From the entries below, copy exactly the lines from the one that contains "ML-r²SCAN+rVV10 predicts that the Cu" through the one that contains "ML-r²SCAN+rVV10 gives the RuAl (110)/Ta2C", both included, and only those.

[Collected data]
■ ■ ■ ■ ■
A fitted model's guesses for real and hypothetical materials (not first-principles results).

ML-r²SCAN+rVV10 predicts that Mg(0001) on Ta2O5(111) (B-type pentoxide structure) (remark: this method failed a lab check) has a Wad (capped at 2γ_metal) of 1.0 J m-2.
ML-r²SCAN+rVV10 predicts that the Ir (001)/WSi2 (110) interface (remark: this method failed a lab check) has a Wad (capped at 2γ_metal) of 6 J m-2.
ML-r²SCAN+rVV10 predicts that Tl(0001) on W-ended WC(0001) (tungsten carbide structure) (remark: this method failed a lab check) has a Wad (capped at 2γ_metal) of 0.9 J m-2.
ML-r²SCAN+rVV10 gives the Ag (111)/W5Si3 (101) interface (remark: this method failed a lab check) a Wad (capped at 2γ_metal) of 2.5 J m-2.
ML-r²SCAN+rVV10 predicts that the W (110)/MoB (112) interface (remark: this method failed a lab check) has a Wad (capped at 2γ_metal) of 5 J m-2.
ML-r²SCAN+rVV10 gives the RuAl (110)/MgSiN2 (100) interface (remark: this method failed a lab check) a Wad (capped at 2γ_metal) of 2.3 J m-2.
ML-r²SCAN+rVV10 gives the Os (0001)/LaGaO3 (100) interface (remark: this method failed a lab check) a Wad (capped at 2γ_metal) of 1.8 J m-2.
ML-r²SCAN+rVV10 gives the Pd (111)/B-ended ScB2 (11−21) interface (remark: this method failed a lab check) a Wad (capped at 2γ_metal) of 3.9 J m-2.
ML-r²SCAN+rVV10 predicts that the Ir (001)/MoN (0001) interface (remark: this method failed a lab check) has a Wad (capped at 2γ_metal) of 3.9 J m-2.
ML-r²SCAN+rVV10 predicts that the Cu (001)/SrSnO3 (001) interface (remark: this method failed a lab check) has a Wad (capped at 2γ_metal) of 1.6 J m-2.
ML-r²SCAN+rVV10 gives the V (110)/corundum-type In2O3 (11−20) interface (remark: this method failed a lab check) a Wad (capped at 2γ_metal) of 4.1 J m-2.
ML-r²SCAN+rVV10 gives the Mo (110)/CaTiO3 (001) interface (remark: this method failed a lab check) a Wad (capped at 2γ_metal) of 2.0 J m-2.
ML-r²SCAN+rVV10 gives the Rh (111)/Sr-ended SrMoO3 (001) interface (remark: this method failed a lab check) a Wad (capped at 2γ_metal) of 1.6 J m-2.
ML-r²SCAN+rVV10 gives the Sb (0001)/HfC (110) interface (remark: this method failed a lab check) a Wad (capped at 2γ_metal) of 0.6 J m-2.
ML-r²SCAN+rVV10 predicts that Ir(001) on ReB2(11−20) (rhenium diboride structure) (remark: this method failed a lab check) has a Wad (capped at 2γ_metal) of 6 J m-2.
ML-r²SCAN+rVV10 predicts that the RuAl (110)/Ta-ended tungsten carbide-type TaN (10−12) interface (remark: this method failed a lab check) has a Wad (capped at 2γ_metal) of 4.3 J m-2.
ML-r²SCAN+rVV10 gives Sn(100) on Si-ended W5Si3(110) (W5Si3 structure) (remark: this method failed a lab check) a Wad (capped at 2γ_metal) of 1.2 J m-2.
ML-r²SCAN+rVV10 gives the Bi (0001)/Ti-ended Ti5Si3 (10−11) interface (remark: this method failed a lab check) a Wad (capped at 2γ_metal) of 0.6 J m-2.
ML-r²SCAN+rVV10 gives the RuAl (110)/Ta2C (01−12) interface (remark: this method failed a lab check) a Wad (capped at 2γ_metal) of 4.0 J m-2.
ML-r²SCAN+rVV10 predicts that Cu(001) on MoB2(10−14) (rhombohedral MoB2 structure) (remark: this method failed a lab check) has a Wad (capped at 2γ_metal) of 3.3 J m-2.
ML-r²SCAN+rVV10 gives the Ce (001)/α-cristobalite-type SiO2 (101) interface (remark: this method failed a lab check) a Wad (capped at 2γ_metal) of 0.47 J m-2.
ML-r²SCAN+rVV10 gives the Nb (110)/Si-ended W5Si3 (110) interface (remark: this method failed a lab check) a Wad (capped at 2γ_metal) of 4.1 J m-2.
ML-r²SCAN+rVV10 gives Al(001) on MoB(112) (α-MoB structure) (remark: this method failed a lab check) a Wad (capped at 2γ_metal) of 2.4 J m-2.
ML-r²SCAN+rVV10 predicts that the Sb (0001)/YAlO3 (100) interface (remark: this method failed a lab check) has a Wad (capped at 2γ_metal) of 0.41 J m-2.
ML-r²SCAN+rVV10 gives the Pd (001)/polar orthorhombic hafnia-type HfO2 (110) interface (remark: this method failed a lab check) a Wad (capped at 2γ_metal) of 1.7 J m-2.
ML-r²SCAN+rVV10 gives the CuAu (101)/YVO4 (100) interface (remark: this method failed a lab check) a Wad (capped at 2γ_metal) of 0.6 J m-2.
ML-r²SCAN+rVV10 gives the Sr (001)/Sr-ended SrVO3 (001) interface (remark: this method failed a lab check) a Wad (capped at 2γ_metal) of 0.9 J m-2.
ML-r²SCAN+rVV10 gives the Ba (110)/YF3 (001) interface (remark: this method failed a lab check) a Wad (capped at 2γ_metal) of 0.7 J m-2.
ML-r²SCAN+rVV10 gives Rh(001) on LiYF4(112) (scheelite structure) (remark: this method failed a lab check) a Wad (capped at 2γ_metal) of 0.6 J m-2.
ML-r²SCAN+rVV10 predicts that the Pb (001)/CaWO4 (112) interface (remark: this method failed a lab check) has a Wad (capped at 2γ_metal) of 0.33 J m-2.
ML-r²SCAN+rVV10 predicts that the Ba (110)/corundum-type Ga2O3 (01−12) interface (remark: this method failed a lab check) has a Wad (capped at 2γ_metal) of 0.9 J m-2.
ML-r²SCAN+rVV10 predicts that the Tl (0001)/NiGe (210) interface (remark: this method failed a lab check) has a Wad (capped at 2γ_metal) of 0.9 J m-2.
■ ■ ■ ■ ■
**PROBLEM SOLUTION**
ML-r²SCAN+rVV10 predicts that the Cu (001)/SrSnO3 (001) interface (remark: this method failed a lab check) has a Wad (capped at 2γ_metal) of 1.6 J m-2.
ML-r²SCAN+rVV10 gives the V (110)/corundum-type In2O3 (11−20) interface (remark: this method failed a lab check) a Wad (capped at 2γ_metal) of 4.1 J m-2.
ML-r²SCAN+rVV10 gives the Mo (110)/CaTiO3 (001) interface (remark: this method failed a lab check) a Wad (capped at 2γ_metal) of 2.0 J m-2.
ML-r²SCAN+rVV10 gives the Rh (111)/Sr-ended SrMoO3 (001) interface (remark: this method failed a lab check) a Wad (capped at 2γ_metal) of 1.6 J m-2.
ML-r²SCAN+rVV10 gives the Sb (0001)/HfC (110) interface (remark: this method failed a lab check) a Wad (capped at 2γ_metal) of 0.6 J m-2.
ML-r²SCAN+rVV10 predicts that Ir(001) on ReB2(11−20) (rhenium diboride structure) (remark: this method failed a lab check) has a Wad (capped at 2γ_metal) of 6 J m-2.
ML-r²SCAN+rVV10 predicts that the RuAl (110)/Ta-ended tungsten carbide-type TaN (10−12) interface (remark: this method failed a lab check) has a Wad (capped at 2γ_metal) of 4.3 J m-2.
ML-r²SCAN+rVV10 gives Sn(100) on Si-ended W5Si3(110) (W5Si3 structure) (remark: this method failed a lab check) a Wad (capped at 2γ_metal) of 1.2 J m-2.
ML-r²SCAN+rVV10 gives the Bi (0001)/Ti-ended Ti5Si3 (10−11) interface (remark: this method failed a lab check) a Wad (capped at 2γ_metal) of 0.6 J m-2.
ML-r²SCAN+rVV10 gives the RuAl (110)/Ta2C (01−12) interface (remark: this method failed a lab check) a Wad (capped at 2γ_metal) of 4.0 J m-2.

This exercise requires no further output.